Task: Would you please copy each line below that includes the string "oxide"?

------ Supplied data ------

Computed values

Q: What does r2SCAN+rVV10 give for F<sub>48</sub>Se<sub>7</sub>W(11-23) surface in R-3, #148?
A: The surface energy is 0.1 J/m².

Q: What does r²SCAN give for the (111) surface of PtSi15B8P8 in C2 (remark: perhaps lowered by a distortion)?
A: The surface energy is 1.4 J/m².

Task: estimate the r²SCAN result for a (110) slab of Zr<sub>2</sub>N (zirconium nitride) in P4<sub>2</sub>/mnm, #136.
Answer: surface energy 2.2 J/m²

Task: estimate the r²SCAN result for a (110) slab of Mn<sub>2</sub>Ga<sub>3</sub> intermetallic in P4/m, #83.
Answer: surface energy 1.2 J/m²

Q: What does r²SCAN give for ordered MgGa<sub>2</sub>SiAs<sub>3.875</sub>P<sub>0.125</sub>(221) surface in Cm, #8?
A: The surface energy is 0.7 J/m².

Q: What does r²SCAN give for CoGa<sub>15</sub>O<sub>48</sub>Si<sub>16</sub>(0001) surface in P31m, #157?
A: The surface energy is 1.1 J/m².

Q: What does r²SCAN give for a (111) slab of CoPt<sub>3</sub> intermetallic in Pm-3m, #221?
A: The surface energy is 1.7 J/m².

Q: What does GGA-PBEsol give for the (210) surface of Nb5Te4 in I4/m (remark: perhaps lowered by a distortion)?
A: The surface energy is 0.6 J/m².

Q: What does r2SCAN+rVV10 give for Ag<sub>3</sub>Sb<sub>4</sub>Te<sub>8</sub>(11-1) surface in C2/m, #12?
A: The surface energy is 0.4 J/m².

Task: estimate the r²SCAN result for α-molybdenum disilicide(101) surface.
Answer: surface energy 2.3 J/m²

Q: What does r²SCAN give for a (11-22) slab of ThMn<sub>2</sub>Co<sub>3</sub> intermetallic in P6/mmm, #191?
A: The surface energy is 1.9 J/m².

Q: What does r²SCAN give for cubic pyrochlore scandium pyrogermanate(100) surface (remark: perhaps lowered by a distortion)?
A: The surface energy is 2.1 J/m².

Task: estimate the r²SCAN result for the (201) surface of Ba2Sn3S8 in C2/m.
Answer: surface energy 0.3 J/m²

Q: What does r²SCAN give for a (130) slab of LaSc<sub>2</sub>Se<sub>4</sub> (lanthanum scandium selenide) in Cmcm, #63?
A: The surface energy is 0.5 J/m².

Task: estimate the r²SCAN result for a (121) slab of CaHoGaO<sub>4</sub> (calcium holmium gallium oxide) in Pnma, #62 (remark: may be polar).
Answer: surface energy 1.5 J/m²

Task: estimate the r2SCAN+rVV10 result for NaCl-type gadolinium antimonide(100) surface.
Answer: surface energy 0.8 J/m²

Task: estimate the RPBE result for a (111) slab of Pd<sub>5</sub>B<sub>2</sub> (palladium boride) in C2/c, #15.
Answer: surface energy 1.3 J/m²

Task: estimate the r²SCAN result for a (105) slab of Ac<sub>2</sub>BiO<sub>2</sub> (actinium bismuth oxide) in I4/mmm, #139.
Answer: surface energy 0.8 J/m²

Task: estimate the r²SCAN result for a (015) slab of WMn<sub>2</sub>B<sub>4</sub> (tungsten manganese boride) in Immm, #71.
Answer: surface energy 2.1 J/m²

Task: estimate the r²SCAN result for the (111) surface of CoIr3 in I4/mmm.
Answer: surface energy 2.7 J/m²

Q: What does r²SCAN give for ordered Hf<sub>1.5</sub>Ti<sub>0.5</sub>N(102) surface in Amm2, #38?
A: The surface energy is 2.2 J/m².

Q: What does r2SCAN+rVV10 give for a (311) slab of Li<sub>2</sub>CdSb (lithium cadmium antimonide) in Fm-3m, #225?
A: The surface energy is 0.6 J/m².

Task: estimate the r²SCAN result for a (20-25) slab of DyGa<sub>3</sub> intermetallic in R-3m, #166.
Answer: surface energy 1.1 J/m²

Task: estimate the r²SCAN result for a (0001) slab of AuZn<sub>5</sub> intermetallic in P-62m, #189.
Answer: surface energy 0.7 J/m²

------
------ Supplied data ------

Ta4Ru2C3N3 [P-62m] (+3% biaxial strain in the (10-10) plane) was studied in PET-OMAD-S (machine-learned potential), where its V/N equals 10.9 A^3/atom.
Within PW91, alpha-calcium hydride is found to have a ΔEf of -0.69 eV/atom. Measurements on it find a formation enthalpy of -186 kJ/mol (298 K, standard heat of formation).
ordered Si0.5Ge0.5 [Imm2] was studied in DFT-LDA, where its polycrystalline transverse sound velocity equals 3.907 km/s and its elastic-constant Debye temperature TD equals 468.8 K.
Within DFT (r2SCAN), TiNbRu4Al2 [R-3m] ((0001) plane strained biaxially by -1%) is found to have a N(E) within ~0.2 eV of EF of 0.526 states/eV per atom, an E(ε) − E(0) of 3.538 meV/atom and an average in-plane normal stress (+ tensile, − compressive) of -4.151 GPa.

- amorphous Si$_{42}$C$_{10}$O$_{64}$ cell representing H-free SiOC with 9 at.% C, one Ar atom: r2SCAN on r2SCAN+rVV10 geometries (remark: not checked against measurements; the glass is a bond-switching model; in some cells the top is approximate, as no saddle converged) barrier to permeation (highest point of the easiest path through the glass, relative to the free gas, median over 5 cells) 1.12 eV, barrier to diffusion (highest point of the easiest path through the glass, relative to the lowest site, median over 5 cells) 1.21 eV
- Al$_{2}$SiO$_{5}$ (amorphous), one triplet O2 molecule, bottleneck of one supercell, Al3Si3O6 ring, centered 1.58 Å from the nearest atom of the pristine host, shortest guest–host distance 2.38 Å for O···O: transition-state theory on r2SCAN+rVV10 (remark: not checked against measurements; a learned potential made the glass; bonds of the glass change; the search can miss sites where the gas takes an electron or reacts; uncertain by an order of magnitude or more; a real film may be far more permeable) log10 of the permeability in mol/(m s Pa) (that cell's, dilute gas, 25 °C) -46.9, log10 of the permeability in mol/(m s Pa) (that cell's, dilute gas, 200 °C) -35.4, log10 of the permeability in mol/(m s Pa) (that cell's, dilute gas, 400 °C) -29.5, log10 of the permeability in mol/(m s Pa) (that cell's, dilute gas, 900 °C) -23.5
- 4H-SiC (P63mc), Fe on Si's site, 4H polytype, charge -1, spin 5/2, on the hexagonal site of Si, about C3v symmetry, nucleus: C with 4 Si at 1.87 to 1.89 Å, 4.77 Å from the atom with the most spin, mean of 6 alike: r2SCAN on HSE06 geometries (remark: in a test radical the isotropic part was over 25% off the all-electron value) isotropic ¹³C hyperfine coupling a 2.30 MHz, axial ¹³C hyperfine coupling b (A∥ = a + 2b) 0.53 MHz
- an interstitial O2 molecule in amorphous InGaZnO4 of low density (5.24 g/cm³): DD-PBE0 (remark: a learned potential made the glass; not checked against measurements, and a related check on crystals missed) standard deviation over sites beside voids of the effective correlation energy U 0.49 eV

------
------ Supplied data ------

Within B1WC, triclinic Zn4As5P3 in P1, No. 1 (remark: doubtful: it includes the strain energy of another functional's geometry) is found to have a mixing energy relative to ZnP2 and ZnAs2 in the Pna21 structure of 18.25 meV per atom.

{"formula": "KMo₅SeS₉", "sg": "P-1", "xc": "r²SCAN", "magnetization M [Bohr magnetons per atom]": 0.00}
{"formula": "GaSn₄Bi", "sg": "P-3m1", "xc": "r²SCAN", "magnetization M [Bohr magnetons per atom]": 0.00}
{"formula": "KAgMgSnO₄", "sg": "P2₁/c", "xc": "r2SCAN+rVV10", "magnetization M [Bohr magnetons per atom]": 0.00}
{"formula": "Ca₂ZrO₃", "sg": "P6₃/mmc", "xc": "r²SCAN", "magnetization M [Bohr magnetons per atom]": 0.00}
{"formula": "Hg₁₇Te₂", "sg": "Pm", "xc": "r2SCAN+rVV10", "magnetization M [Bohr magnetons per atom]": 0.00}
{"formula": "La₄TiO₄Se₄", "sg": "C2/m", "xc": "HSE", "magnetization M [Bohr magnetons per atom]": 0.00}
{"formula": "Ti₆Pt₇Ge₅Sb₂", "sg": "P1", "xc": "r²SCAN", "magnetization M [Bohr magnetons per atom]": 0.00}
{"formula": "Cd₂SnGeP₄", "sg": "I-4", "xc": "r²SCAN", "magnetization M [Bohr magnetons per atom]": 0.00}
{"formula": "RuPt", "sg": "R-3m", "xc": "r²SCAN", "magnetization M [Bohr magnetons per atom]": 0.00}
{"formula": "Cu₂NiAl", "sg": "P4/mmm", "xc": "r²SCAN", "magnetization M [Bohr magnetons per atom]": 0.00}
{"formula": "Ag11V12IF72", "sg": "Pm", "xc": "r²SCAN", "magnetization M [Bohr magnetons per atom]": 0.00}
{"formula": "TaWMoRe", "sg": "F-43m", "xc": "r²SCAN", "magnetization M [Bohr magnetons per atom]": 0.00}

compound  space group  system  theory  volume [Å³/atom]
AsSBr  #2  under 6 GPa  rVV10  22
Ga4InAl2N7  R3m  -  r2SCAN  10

------

Result of the task:
Task: estimate the r²SCAN result for a (121) slab of CaHoGaO<sub>4</sub> (calcium holmium gallium oxide) in Pnma, #62 (remark: may be polar).
Task: estimate the r²SCAN result for a (105) slab of Ac<sub>2</sub>BiO<sub>2</sub> (actinium bismuth oxide) in I4/mmm, #139.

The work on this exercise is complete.